#### [WHAT YOU SHOULD DO]
Only those lines in the data below from the line containing "## ScPtSb(110) [F4̄3m]/Sr₃BiN(110)" through the line containing "## NbAs(001) [I4₁md]/Ca₂ZnN₂(110)", both included, should be restated word for word.

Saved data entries
Estimated by a model fitted to DFT

## Au(100) [Fm3̄m]/LiTa₃O₈(110) [C2/c] interface
estimated r²SCAN+rVV10 results
remark: this method failed a lab check: work of separation
work of separation: 0.42 J/m²

## Cmcm ScGe(010) on R-3m As(0001)
estimated r²SCAN+rVV10 results
work of separation: 1.06 J/m²

## ScPtSb(110) [F4̄3m]/Sr₃BiN(110) [Pm3̄m] interface
estimated r²SCAN+rVV10 results
work of separation: 0.85 J/m²

## ErMg(110) [Pm3̄m]/Hf₃Si₂(100) [P4/mbm] interface
estimated r²SCAN+rVV10 results
work of separation: 2.82 J/m²

## VB₂(101̄2) [P6/mmm]/In(110) [I4/mmm] interface
estimated r²SCAN+rVV10 results
work of separation: 2.49 J/m²

## NbAs(001) [I4₁md]/Ca₂ZnN₂(110) [I4/mmm] interface
estimated r²SCAN+rVV10 results
remark: this method failed a lab check: work of separation
work of separation: 3 J/m²

## Mo₅Ge₃(110) [I4/mcm]/NbAs₂(201̄) [C2/m] interface
estimated r²SCAN+rVV10 results
work of separation: 2.82 J/m²

## Rh(110) [Fm3̄m]/LiB₃O₅(100) [Pna2₁] interface
estimated r²SCAN+rVV10 results
remark: this method failed a lab check: work of separation
work of separation: 0.89 J/m²

## Cmcm BaPdS2(010) on P63/mmc YCuO2(10-10)
estimated r²SCAN+rVV10 results
work of separation: 0.75 J/m²

## HfIr₃(100) [Pm3̄m]/Te(101̄0) [P3₁21] interface
estimated r²SCAN+rVV10 results
remark: this method failed a lab check: work of separation
work of separation: 3.36 J/m²

## Zr(0001) [P6₃/mmc]/CaMg₂Bi₂(0001) [P3̄m1] interface
estimated r²SCAN+rVV10 results
remark: this method failed a lab check: work of separation
work of separation: 1.69 J/m²

## Fm-3m Rh(111) on Fm-3m Pb(110)
estimated r²SCAN+rVV10 results
work of separation: 2.69 J/m²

#### [TASK ANSWER]
## ScPtSb(110) [F4̄3m]/Sr₃BiN(110) [Pm3̄m] interface
estimated r²SCAN+rVV10 results
work of separation: 0.85 J/m²

## ErMg(110) [Pm3̄m]/Hf₃Si₂(100) [P4/mbm] interface
estimated r²SCAN+rVV10 results
work of separation: 2.82 J/m²

## VB₂(101̄2) [P6/mmm]/In(110) [I4/mmm] interface
estimated r²SCAN+rVV10 results
work of separation: 2.49 J/m²

## NbAs(001) [I4₁md]/Ca₂ZnN₂(110) [I4/mmm] interface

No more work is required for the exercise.